▶ What to do: Every line below from the one containing "eV 0.30 eV |" through the one containing "Å³ per atom |" must be transcribed exactly. Omit all lines outside that stretch.

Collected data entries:
* * *

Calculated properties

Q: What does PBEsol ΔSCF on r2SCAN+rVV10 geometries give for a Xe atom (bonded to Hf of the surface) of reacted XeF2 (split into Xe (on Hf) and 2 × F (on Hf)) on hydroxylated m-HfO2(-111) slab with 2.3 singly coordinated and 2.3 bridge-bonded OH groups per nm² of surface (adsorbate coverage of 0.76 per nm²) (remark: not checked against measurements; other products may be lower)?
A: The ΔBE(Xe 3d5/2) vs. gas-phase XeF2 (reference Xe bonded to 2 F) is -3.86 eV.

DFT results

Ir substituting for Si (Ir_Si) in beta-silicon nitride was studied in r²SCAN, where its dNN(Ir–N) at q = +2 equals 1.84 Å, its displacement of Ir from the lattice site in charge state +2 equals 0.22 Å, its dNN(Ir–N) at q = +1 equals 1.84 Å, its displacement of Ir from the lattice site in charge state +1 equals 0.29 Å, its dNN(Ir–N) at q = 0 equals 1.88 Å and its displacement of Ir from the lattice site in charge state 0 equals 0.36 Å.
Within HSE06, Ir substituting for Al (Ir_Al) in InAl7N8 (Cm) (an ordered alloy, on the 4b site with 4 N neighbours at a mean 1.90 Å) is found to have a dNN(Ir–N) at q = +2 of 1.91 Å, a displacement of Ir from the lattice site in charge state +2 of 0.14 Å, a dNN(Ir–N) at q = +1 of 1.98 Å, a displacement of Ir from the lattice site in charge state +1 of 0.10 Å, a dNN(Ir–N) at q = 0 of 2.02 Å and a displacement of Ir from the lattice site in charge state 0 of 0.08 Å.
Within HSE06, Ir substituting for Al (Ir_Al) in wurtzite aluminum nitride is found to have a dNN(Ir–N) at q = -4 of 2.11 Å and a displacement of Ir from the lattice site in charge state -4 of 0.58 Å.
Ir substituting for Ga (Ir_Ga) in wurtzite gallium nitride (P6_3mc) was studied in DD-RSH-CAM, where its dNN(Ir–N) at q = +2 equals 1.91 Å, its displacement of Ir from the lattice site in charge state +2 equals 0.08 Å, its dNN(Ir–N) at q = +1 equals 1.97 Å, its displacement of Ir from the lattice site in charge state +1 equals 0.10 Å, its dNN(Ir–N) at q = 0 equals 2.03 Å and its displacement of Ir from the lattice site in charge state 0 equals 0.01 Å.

* * *

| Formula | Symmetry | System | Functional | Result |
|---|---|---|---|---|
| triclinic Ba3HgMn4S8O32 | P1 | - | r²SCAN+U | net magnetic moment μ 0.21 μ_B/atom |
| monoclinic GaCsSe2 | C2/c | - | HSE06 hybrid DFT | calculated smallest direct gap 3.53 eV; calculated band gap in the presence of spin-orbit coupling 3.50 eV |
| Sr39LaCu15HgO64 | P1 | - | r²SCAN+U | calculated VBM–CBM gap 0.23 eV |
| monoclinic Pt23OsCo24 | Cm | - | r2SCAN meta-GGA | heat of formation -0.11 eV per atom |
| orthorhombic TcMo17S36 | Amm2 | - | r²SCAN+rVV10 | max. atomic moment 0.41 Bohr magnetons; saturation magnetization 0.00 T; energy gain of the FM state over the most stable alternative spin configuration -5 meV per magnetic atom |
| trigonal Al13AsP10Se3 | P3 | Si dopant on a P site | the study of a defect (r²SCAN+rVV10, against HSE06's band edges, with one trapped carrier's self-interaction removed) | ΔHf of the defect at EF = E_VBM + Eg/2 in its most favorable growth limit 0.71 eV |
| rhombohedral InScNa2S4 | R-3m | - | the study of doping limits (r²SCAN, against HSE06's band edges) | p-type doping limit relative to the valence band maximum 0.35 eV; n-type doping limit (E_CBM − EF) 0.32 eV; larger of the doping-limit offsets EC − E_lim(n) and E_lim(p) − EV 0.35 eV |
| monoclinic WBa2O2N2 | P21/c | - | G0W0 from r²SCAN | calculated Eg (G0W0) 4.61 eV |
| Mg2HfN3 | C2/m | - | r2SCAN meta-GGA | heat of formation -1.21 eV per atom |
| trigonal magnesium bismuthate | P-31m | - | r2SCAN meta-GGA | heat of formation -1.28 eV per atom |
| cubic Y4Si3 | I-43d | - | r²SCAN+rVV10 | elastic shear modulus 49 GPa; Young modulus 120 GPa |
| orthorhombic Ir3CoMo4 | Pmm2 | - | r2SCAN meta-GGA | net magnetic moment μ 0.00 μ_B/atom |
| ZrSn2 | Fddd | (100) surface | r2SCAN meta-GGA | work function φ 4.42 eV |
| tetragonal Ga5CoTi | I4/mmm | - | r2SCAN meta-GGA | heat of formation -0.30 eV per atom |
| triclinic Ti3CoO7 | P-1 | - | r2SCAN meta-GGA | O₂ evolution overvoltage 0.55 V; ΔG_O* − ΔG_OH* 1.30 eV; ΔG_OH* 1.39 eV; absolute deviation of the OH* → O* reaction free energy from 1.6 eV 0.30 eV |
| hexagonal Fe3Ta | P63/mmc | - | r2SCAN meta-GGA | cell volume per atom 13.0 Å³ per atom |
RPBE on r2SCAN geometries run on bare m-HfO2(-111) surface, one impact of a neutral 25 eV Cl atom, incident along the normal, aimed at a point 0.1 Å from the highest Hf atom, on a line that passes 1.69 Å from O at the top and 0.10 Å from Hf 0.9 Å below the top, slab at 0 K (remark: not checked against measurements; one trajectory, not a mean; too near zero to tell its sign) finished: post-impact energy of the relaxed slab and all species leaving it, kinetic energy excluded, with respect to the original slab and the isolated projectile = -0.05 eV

* * *

▶ Expected answer:
| triclinic Ti3CoO7 | P-1 | - | r2SCAN meta-GGA | O₂ evolution overvoltage 0.55 V; ΔG_O* − ΔG_OH* 1.30 eV; ΔG_OH* 1.39 eV; absolute deviation of the OH* → O* reaction free energy from 1.6 eV 0.30 eV |
| hexagonal Fe3Ta | P63/mmc | - | r2SCAN meta-GGA | cell volume per atom 13.0 Å³ per atom |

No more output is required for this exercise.